_Problem details:_
Only lines holding "shows" are wanted; copy each of them from the records below.

▬▬▬

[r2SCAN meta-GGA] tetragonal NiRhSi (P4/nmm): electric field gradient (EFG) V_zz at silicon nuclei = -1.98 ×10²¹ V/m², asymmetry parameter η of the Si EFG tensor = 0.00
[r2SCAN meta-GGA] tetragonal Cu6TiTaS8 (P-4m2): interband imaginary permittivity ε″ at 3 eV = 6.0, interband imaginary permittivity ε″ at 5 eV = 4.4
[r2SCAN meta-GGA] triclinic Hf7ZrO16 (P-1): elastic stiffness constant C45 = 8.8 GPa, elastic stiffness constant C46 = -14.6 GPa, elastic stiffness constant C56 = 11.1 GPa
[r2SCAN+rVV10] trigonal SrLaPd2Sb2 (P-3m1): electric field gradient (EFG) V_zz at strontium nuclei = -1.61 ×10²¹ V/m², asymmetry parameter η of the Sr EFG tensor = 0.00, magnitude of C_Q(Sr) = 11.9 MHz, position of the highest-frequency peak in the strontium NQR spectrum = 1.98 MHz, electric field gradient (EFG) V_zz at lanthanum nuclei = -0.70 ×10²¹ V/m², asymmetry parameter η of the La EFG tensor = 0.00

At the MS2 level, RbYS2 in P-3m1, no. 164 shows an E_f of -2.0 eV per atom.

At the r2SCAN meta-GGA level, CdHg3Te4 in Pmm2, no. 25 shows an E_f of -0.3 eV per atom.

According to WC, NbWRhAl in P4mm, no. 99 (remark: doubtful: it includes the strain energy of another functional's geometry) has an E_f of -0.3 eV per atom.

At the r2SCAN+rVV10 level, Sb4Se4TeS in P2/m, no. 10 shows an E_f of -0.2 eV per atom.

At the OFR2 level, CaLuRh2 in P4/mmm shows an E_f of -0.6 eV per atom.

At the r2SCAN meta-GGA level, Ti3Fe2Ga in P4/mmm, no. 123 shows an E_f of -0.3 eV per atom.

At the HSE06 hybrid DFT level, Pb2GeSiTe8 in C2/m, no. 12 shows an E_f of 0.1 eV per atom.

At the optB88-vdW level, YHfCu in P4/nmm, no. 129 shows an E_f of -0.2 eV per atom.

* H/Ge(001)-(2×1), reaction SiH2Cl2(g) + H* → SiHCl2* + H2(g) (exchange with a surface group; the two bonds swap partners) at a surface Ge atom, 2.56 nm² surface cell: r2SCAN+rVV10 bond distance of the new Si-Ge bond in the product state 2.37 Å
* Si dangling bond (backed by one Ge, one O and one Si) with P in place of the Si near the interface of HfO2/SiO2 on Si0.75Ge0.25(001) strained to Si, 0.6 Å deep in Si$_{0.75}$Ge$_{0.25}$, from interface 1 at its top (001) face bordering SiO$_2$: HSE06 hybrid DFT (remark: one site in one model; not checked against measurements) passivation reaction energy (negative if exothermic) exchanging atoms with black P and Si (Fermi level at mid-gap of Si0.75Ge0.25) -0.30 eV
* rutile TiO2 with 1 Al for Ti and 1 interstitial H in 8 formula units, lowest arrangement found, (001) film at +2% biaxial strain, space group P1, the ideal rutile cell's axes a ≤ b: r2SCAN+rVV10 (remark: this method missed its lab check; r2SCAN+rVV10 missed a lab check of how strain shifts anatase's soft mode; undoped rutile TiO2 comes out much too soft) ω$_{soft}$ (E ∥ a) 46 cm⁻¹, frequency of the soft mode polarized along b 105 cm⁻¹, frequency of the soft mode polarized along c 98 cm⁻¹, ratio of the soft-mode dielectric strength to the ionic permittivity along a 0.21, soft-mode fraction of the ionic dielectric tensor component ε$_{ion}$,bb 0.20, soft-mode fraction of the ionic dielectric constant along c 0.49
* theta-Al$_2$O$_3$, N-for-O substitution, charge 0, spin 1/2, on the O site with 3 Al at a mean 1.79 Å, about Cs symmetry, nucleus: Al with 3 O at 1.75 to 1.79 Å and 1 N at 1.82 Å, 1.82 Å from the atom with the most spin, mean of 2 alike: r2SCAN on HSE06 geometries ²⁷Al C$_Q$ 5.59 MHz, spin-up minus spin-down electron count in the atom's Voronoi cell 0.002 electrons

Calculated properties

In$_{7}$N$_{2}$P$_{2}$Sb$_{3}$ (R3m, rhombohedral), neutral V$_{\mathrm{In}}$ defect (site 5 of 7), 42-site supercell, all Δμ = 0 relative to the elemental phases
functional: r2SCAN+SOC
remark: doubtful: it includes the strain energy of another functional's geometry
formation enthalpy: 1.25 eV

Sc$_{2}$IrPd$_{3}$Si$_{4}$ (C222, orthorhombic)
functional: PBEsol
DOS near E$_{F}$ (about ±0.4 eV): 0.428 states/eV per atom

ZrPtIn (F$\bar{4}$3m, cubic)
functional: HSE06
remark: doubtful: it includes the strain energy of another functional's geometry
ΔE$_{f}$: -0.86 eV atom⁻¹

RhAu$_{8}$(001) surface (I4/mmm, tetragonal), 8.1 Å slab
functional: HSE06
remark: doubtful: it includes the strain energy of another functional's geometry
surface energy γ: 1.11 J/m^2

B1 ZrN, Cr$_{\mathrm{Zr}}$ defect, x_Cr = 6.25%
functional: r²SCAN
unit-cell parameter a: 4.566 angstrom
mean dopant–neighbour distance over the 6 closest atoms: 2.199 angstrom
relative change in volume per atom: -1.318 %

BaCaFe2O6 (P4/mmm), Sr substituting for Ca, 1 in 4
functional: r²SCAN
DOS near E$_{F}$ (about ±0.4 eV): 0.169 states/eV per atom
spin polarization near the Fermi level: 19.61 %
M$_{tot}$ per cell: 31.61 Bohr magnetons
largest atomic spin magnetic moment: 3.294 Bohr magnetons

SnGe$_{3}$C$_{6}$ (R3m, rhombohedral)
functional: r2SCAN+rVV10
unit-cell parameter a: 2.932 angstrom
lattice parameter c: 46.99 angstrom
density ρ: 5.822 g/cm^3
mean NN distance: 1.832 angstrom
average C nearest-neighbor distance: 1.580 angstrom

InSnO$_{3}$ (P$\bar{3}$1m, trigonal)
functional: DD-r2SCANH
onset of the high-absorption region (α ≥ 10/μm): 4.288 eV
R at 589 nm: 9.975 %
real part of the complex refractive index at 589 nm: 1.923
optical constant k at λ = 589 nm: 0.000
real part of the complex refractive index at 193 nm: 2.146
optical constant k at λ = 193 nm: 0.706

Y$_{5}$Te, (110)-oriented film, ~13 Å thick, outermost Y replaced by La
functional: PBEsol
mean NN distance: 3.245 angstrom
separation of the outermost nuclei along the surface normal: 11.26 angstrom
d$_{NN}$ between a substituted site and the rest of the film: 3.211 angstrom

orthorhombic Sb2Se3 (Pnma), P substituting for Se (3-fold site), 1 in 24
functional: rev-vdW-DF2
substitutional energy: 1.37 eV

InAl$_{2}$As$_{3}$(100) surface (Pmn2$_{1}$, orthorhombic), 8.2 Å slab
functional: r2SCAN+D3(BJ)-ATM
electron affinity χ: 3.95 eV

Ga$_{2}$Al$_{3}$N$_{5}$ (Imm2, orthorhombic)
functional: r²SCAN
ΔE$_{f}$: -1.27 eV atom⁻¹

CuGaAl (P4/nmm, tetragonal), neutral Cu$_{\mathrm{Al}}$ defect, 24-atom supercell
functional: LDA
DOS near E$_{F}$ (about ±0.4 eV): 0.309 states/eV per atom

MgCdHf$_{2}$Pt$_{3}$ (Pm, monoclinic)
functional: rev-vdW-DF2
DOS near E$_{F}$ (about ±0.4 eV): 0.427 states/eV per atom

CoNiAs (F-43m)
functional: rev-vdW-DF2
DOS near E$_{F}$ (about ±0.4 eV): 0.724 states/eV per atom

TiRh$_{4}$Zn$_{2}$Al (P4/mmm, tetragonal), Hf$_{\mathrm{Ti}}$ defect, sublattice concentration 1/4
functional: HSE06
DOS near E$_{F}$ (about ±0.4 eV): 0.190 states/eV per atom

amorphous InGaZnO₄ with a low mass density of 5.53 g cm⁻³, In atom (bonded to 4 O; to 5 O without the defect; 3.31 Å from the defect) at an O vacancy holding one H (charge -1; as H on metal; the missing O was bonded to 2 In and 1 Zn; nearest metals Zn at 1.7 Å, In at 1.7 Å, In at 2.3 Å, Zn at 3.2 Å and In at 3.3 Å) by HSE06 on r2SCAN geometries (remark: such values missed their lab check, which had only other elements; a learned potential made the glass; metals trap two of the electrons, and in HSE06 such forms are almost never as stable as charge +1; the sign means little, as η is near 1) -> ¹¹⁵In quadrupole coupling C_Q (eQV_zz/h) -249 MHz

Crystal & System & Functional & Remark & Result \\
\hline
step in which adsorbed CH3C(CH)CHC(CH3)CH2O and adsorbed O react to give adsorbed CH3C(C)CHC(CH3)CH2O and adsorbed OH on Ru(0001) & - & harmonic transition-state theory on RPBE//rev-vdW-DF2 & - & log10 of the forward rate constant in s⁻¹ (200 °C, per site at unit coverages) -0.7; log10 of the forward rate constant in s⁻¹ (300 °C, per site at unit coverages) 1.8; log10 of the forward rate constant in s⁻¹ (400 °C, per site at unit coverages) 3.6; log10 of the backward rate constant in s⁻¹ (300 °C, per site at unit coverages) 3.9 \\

▬▬▬

_Problem solution:_
At the MS2 level, RbYS2 in P-3m1, no. 164 shows an E_f of -2.0 eV per atom.
At the r2SCAN meta-GGA level, CdHg3Te4 in Pmm2, no. 25 shows an E_f of -0.3 eV per atom.
At the r2SCAN+rVV10 level, Sb4Se4TeS in P2/m, no. 10 shows an E_f of -0.2 eV per atom.
At the OFR2 level, CaLuRh2 in P4/mmm shows an E_f of -0.6 eV per atom.
At the r2SCAN meta-GGA level, Ti3Fe2Ga in P4/mmm, no. 123 shows an E_f of -0.3 eV per atom.
At the HSE06 hybrid DFT level, Pb2GeSiTe8 in C2/m, no. 12 shows an E_f of 0.1 eV per atom.
At the optB88-vdW level, YHfCu in P4/nmm, no. 129 shows an E_f of -0.2 eV per atom.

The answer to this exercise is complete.